* [Required work]: Work through the data below and give the number of lines holding the word "itself", without any other text.

* [Source material]:
********************
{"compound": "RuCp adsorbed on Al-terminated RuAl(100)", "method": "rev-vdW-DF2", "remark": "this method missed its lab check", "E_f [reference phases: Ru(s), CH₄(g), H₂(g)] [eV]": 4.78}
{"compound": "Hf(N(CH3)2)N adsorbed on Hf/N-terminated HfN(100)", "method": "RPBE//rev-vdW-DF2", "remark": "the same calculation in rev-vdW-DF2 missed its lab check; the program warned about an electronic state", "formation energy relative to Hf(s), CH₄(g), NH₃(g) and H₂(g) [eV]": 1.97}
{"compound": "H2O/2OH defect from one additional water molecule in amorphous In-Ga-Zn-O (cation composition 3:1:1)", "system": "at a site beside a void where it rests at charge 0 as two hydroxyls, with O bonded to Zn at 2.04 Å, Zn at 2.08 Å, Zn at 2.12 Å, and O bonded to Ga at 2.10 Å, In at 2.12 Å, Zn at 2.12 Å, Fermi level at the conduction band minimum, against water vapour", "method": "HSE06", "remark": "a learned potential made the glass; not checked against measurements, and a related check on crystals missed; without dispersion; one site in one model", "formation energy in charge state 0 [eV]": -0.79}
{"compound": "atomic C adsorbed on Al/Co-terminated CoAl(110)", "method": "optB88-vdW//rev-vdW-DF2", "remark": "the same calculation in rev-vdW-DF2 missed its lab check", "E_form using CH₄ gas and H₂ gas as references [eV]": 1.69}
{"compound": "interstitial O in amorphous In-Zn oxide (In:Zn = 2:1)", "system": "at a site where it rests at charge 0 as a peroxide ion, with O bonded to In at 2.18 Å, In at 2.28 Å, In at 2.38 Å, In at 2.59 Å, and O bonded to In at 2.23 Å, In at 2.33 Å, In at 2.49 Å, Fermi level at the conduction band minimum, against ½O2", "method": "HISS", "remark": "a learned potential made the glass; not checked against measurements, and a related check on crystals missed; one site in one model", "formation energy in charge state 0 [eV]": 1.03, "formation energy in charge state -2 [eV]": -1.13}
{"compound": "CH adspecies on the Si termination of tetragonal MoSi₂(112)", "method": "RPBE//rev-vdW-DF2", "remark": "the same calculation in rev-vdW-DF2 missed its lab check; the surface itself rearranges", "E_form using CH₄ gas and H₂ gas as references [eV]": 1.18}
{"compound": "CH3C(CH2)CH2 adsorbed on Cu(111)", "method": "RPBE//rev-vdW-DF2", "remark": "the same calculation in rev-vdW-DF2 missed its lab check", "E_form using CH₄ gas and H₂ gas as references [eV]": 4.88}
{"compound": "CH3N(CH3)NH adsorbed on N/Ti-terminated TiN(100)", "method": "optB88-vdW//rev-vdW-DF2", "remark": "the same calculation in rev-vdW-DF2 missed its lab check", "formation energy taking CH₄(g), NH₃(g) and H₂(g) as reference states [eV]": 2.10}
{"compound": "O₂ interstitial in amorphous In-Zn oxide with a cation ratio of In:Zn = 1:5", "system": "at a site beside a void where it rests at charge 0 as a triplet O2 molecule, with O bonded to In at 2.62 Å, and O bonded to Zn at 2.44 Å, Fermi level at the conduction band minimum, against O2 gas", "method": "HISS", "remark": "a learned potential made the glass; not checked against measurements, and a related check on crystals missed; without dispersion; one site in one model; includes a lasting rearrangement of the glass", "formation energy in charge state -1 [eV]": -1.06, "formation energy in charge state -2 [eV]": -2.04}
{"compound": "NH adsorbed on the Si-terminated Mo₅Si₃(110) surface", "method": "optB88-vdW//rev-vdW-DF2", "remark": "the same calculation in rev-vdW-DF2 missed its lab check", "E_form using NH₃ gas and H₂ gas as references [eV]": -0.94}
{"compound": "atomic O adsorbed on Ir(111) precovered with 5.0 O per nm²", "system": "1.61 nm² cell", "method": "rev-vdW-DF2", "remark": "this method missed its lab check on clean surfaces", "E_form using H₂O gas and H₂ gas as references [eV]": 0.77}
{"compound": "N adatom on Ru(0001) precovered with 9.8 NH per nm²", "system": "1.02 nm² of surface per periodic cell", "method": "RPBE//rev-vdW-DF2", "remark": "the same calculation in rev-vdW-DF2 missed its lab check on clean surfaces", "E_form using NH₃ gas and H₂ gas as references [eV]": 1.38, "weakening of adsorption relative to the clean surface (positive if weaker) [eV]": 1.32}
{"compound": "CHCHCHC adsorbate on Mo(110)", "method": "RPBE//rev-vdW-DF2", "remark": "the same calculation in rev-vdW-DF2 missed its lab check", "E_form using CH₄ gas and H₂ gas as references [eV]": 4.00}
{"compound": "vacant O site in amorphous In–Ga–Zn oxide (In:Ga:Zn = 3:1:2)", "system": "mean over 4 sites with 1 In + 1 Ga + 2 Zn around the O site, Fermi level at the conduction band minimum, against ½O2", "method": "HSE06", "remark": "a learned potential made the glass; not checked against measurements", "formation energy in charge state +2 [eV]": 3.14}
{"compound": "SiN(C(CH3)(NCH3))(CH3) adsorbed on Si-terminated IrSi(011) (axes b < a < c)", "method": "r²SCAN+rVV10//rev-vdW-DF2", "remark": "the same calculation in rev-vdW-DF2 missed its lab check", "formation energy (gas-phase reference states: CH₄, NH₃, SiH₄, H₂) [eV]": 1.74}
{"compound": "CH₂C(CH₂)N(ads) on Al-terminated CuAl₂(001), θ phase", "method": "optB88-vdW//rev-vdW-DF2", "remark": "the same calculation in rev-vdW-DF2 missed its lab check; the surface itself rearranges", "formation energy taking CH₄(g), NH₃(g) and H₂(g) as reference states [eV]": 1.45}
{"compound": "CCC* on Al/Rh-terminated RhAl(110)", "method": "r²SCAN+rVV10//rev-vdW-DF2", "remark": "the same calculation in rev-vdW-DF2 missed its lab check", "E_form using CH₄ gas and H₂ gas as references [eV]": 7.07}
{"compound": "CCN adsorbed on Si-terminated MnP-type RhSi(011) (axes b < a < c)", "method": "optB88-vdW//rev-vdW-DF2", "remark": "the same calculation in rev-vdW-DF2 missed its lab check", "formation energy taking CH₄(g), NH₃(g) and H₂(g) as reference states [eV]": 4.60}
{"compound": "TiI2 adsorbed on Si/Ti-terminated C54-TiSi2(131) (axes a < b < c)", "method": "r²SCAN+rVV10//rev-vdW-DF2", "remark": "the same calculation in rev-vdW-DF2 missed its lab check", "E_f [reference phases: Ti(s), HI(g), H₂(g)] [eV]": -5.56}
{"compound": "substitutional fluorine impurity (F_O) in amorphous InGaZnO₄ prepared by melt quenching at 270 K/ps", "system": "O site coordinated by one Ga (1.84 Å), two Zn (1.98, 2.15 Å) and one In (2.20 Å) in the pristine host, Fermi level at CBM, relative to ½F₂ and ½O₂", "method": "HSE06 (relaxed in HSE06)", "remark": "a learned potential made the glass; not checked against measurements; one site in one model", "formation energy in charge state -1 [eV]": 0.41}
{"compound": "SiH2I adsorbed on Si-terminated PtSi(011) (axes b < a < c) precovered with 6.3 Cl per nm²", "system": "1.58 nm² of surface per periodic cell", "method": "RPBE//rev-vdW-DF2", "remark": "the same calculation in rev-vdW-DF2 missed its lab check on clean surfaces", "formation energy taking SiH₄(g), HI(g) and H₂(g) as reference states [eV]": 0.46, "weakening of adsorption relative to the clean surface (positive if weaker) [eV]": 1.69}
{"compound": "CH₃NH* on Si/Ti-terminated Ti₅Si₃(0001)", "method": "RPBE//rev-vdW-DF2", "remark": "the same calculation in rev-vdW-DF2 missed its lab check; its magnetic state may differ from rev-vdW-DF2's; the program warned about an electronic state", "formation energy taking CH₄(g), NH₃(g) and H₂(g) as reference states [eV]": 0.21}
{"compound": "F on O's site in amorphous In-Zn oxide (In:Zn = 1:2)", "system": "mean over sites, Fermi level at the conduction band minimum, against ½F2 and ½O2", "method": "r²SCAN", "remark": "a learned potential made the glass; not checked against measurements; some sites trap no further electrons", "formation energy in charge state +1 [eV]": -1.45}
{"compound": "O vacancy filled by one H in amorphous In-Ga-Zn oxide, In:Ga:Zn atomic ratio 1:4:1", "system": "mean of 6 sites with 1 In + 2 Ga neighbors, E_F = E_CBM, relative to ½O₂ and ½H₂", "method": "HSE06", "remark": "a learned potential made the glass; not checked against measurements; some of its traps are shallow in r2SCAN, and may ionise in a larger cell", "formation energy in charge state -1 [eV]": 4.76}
********************
* [Problem solution]: 2